■ **Task brief**:
Line by line, print the records exactly.

■ **Provided information**:
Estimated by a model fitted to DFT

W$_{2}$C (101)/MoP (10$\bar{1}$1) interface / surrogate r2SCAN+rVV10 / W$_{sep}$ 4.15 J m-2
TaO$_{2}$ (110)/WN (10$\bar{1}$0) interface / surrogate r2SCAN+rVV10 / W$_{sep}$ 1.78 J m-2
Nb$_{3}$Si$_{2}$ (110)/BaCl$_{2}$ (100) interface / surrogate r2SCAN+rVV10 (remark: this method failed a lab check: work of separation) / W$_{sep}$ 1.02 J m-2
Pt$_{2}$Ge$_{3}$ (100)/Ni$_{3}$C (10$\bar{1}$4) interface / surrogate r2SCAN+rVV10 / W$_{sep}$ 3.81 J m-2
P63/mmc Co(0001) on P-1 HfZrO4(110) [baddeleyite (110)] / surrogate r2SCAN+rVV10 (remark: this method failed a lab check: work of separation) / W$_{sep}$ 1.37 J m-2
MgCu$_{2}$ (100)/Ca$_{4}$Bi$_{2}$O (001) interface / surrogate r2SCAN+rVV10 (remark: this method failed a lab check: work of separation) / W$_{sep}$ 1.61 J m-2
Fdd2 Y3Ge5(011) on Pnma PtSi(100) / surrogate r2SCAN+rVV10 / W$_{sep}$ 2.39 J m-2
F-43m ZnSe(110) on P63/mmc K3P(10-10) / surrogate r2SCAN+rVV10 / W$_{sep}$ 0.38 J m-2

■ **Task response**:
Estimated by a model fitted to DFT

W$_{2}$C (101)/MoP (10$\bar{1}$1) interface / surrogate r2SCAN+rVV10 / W$_{sep}$ 4.15 J m-2
TaO$_{2}$ (110)/WN (10$\bar{1}$0) interface / surrogate r2SCAN+rVV10 / W$_{sep}$ 1.78 J m-2
Nb$_{3}$Si$_{2}$ (110)/BaCl$_{2}$ (100) interface / surrogate r2SCAN+rVV10 (remark: this method failed a lab check: work of separation) / W$_{sep}$ 1.02 J m-2
Pt$_{2}$Ge$_{3}$ (100)/Ni$_{3}$C (10$\bar{1}$4) interface / surrogate r2SCAN+rVV10 / W$_{sep}$ 3.81 J m-2
P63/mmc Co(0001) on P-1 HfZrO4(110) [baddeleyite (110)] / surrogate r2SCAN+rVV10 (remark: this method failed a lab check: work of separation) / W$_{sep}$ 1.37 J m-2
MgCu$_{2}$ (100)/Ca$_{4}$Bi$_{2}$O (001) interface / surrogate r2SCAN+rVV10 (remark: this method failed a lab check: work of separation) / W$_{sep}$ 1.61 J m-2
Fdd2 Y3Ge5(011) on Pnma PtSi(100) / surrogate r2SCAN+rVV10 / W$_{sep}$ 2.39 J m-2
F-43m ZnSe(110) on P63/mmc K3P(10-10) / surrogate r2SCAN+rVV10 / W$_{sep}$ 0.38 J m-2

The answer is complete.